- _Assignment_
Output range, inclusive: from the line containing "## AsPo2SiZr2 (P-4m2)" to the line containing "enthalpy of formation: -0.7 eV per atom". Restate those lines from the data below word for word and only those.
___ Dataset entries
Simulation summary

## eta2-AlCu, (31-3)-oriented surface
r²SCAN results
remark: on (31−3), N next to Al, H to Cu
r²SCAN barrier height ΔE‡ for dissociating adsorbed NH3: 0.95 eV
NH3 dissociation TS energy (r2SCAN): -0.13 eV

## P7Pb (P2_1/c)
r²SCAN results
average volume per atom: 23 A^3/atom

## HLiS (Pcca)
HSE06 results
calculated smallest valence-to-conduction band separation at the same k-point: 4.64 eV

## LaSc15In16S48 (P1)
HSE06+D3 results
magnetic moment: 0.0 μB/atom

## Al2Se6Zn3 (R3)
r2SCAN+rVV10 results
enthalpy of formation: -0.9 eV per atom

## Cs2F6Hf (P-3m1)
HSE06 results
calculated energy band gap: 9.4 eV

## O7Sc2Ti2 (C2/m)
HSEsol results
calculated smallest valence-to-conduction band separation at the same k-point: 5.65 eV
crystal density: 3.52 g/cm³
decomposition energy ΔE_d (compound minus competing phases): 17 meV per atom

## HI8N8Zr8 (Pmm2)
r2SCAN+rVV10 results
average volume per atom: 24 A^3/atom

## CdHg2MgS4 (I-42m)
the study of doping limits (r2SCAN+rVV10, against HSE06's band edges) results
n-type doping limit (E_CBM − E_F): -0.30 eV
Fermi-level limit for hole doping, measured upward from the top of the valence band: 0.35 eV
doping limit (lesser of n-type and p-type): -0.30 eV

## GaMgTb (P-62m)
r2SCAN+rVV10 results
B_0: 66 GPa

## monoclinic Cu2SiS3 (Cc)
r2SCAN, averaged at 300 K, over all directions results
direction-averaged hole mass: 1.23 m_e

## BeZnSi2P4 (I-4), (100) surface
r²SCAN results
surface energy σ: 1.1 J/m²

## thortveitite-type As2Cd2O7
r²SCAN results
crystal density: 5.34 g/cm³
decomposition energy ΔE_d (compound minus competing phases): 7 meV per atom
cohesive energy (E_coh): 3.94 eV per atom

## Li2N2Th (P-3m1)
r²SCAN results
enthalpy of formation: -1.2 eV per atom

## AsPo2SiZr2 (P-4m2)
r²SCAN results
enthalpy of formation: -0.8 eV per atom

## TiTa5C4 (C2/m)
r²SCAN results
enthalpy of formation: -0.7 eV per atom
______
___ Dataset entries
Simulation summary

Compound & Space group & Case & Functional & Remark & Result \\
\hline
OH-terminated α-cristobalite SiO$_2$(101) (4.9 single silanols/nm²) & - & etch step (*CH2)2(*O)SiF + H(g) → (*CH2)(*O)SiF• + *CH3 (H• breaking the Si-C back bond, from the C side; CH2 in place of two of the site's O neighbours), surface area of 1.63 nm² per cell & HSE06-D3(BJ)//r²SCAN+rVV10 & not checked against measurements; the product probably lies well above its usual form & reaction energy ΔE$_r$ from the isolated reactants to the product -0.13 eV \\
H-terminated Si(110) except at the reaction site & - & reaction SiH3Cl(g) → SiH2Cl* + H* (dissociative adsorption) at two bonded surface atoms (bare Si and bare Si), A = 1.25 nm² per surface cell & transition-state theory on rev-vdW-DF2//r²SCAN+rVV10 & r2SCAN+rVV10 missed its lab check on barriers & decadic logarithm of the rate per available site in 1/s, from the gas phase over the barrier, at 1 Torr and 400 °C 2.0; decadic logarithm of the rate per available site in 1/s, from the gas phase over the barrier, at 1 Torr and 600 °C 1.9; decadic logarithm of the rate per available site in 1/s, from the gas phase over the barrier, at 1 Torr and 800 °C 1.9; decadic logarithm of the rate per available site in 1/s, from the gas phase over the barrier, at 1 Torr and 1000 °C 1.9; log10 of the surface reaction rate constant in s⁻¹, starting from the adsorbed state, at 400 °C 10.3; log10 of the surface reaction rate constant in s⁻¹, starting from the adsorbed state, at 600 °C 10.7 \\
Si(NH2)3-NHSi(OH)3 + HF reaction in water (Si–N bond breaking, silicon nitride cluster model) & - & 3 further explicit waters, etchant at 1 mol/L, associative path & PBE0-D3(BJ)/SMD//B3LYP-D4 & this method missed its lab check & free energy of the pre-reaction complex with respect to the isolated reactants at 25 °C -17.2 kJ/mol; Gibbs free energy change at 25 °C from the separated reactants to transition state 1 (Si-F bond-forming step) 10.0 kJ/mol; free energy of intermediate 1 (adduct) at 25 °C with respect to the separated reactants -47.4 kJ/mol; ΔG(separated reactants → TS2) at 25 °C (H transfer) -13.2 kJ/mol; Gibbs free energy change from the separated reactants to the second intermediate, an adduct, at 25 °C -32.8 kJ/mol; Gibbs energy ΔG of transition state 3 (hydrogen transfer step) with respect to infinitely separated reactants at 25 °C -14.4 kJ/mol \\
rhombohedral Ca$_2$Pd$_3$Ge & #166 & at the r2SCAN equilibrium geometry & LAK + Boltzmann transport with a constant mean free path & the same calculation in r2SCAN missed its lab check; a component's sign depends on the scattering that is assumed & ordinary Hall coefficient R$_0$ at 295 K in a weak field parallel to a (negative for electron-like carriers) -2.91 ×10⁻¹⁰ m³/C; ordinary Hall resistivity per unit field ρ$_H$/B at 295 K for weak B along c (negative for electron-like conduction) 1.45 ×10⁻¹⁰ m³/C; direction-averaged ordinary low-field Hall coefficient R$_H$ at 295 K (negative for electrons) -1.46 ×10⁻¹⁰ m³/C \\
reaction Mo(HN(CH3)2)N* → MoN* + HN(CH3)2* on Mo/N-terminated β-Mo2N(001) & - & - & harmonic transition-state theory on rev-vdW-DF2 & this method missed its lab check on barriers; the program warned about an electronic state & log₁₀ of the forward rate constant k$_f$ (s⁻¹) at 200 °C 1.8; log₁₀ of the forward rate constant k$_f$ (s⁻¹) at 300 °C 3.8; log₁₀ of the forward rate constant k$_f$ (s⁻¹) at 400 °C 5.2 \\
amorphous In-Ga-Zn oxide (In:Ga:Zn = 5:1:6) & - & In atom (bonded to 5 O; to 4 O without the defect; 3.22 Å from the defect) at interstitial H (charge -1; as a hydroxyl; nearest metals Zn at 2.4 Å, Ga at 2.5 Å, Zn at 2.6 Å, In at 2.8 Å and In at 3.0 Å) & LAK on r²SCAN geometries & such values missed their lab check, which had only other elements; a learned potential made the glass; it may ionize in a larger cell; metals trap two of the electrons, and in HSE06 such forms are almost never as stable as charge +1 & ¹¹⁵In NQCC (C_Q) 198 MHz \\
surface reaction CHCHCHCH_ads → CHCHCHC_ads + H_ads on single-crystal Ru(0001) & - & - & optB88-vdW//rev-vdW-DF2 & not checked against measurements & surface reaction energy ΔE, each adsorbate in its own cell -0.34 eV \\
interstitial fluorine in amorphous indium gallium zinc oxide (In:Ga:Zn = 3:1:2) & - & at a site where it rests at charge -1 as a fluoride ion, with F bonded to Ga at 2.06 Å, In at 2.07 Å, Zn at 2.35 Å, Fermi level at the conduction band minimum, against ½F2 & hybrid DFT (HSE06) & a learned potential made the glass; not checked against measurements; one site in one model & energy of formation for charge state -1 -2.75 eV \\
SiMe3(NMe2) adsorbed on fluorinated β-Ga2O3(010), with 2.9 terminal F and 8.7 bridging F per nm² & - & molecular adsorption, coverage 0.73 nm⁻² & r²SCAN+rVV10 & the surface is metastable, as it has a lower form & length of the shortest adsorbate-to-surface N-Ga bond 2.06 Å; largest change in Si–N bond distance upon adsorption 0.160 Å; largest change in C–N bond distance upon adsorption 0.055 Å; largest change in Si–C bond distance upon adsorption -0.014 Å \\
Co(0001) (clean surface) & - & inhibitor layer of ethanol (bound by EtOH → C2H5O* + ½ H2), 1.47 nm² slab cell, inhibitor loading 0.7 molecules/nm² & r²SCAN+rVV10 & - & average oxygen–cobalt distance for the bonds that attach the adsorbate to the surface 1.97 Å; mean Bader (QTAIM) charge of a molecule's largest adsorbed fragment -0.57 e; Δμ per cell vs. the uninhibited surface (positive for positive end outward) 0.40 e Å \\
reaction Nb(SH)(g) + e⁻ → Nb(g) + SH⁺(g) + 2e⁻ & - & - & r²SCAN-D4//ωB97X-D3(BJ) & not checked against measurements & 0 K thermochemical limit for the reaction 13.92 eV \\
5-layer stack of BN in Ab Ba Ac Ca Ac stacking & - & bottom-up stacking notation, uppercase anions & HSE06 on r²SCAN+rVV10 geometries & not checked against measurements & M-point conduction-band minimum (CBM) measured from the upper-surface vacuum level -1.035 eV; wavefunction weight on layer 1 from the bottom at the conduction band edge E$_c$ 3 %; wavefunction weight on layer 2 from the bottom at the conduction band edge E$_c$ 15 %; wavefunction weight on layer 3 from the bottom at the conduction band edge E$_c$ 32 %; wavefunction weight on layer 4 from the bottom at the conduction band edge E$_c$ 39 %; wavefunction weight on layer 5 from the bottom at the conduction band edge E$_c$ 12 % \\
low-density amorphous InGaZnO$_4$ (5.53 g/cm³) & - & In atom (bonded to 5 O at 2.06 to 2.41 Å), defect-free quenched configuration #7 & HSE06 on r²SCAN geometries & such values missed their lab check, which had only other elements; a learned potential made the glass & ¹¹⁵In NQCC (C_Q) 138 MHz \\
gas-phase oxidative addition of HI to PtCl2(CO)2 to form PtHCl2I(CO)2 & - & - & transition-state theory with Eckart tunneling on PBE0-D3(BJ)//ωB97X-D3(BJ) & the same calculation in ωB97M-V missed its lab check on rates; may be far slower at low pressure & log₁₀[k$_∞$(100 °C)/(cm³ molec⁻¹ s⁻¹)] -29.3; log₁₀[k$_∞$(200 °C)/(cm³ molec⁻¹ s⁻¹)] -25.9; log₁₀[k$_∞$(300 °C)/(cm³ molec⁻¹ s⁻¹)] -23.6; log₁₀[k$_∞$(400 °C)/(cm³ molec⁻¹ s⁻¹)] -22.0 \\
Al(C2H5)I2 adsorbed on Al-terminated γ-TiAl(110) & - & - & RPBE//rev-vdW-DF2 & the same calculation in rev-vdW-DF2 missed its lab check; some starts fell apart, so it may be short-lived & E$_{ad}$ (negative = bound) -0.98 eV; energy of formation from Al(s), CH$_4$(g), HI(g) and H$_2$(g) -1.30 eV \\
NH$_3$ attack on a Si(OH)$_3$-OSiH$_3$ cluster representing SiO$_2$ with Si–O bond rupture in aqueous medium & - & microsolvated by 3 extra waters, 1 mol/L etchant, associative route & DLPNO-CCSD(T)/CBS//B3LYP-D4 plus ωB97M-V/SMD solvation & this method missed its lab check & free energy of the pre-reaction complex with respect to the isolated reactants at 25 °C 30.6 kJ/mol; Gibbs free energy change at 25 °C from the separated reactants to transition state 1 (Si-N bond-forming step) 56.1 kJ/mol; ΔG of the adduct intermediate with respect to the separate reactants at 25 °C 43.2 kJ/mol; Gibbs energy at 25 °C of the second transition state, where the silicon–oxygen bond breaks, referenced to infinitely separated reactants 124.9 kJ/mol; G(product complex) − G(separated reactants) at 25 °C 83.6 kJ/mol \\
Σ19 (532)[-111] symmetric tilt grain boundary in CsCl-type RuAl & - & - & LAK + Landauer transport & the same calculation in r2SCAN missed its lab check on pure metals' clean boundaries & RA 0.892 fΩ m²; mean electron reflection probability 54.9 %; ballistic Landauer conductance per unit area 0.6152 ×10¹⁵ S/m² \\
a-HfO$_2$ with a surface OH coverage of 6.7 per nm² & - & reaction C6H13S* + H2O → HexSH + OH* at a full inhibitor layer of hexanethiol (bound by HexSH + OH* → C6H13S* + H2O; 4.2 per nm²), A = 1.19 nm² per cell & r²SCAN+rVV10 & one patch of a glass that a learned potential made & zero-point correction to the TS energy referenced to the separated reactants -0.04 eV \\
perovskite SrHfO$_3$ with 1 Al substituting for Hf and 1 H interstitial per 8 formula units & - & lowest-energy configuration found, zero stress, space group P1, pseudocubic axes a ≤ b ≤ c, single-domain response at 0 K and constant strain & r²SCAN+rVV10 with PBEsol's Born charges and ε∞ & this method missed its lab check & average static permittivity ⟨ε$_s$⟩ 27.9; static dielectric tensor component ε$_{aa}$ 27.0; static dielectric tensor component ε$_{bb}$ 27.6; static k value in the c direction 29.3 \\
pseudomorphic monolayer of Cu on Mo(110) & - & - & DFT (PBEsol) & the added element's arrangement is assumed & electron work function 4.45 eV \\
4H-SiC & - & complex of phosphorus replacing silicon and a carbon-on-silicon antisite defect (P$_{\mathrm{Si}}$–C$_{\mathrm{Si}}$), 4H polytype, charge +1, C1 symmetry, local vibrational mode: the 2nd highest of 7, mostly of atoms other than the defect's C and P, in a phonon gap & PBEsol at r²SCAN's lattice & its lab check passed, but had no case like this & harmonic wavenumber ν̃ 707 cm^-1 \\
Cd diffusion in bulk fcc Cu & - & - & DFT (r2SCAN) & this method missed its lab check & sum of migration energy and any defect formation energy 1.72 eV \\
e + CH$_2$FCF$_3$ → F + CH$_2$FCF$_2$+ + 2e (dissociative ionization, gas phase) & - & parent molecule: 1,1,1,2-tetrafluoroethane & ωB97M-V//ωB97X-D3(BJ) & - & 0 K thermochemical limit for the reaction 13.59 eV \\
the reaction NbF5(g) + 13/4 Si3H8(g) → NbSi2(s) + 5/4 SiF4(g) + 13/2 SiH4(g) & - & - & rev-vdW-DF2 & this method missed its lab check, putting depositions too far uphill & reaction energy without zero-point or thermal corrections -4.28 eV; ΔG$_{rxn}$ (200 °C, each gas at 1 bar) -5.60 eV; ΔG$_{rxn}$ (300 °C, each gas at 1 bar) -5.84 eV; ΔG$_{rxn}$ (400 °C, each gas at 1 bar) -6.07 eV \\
______
- _The completed task_
## AsPo2SiZr2 (P-4m2)
r²SCAN results
enthalpy of formation: -0.8 eV per atom

## TiTa5C4 (C2/m)
r²SCAN results
enthalpy of formation: -0.7 eV per atom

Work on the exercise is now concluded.